Your instructions: After finding the line that includes "P4/mbm Nb3B2(111) on" in the records below, transcribe it and each line after it through the last, exactly, and add nothing.

Stored entries:
Surrogate-model predictions

crystal; theory; remark; work of separation [J/m²]
Fm-3m La(111) on Immm Nb3B4(001); ML-estimated r²SCAN+rVV10; -; 3.12
P-3m1 Sb2Te(0001) on R-3 BiI3(0001); ML-estimated r²SCAN+rVV10; this method failed a lab check: work of separation; 0.28
I4/mcm Mo5Si3(101) on R-3m LiPb(01-12); ML-estimated r²SCAN+rVV10; -; 1.86
Tm (0001) deposited on Cu₃Al (100); ML-estimated r²SCAN+rVV10; -; 3.25
TiN (001) in contact with Al-terminated AlB₂ (0001); ML-estimated r²SCAN+rVV10; this method has passed no lab check, and failed one on pairs that react; 1.6
TiAl (001) deposited on rhombohedral Al₂O₃ (01-12); ML-estimated r²SCAN+rVV10; this method failed a lab check: work of separation; 2.17
P4/mbm Nb3B2(111) on C2/m HgCdO2(11-1); ML-estimated r²SCAN+rVV10; this method failed a lab check: work of separation; 3.86
Mo (110) in contact with Zr-terminated ZrB₂ (0001); ML-estimated r²SCAN+rVV10; this method has passed no lab check, and failed one on pairs that react; 4.65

Written solution:
P4/mbm Nb3B2(111) on C2/m HgCdO2(11-1); ML-estimated r²SCAN+rVV10; this method failed a lab check: work of separation; 3.86
Mo (110) in contact with Zr-terminated ZrB₂ (0001); ML-estimated r²SCAN+rVV10; this method has passed no lab check, and failed one on pairs that react; 4.65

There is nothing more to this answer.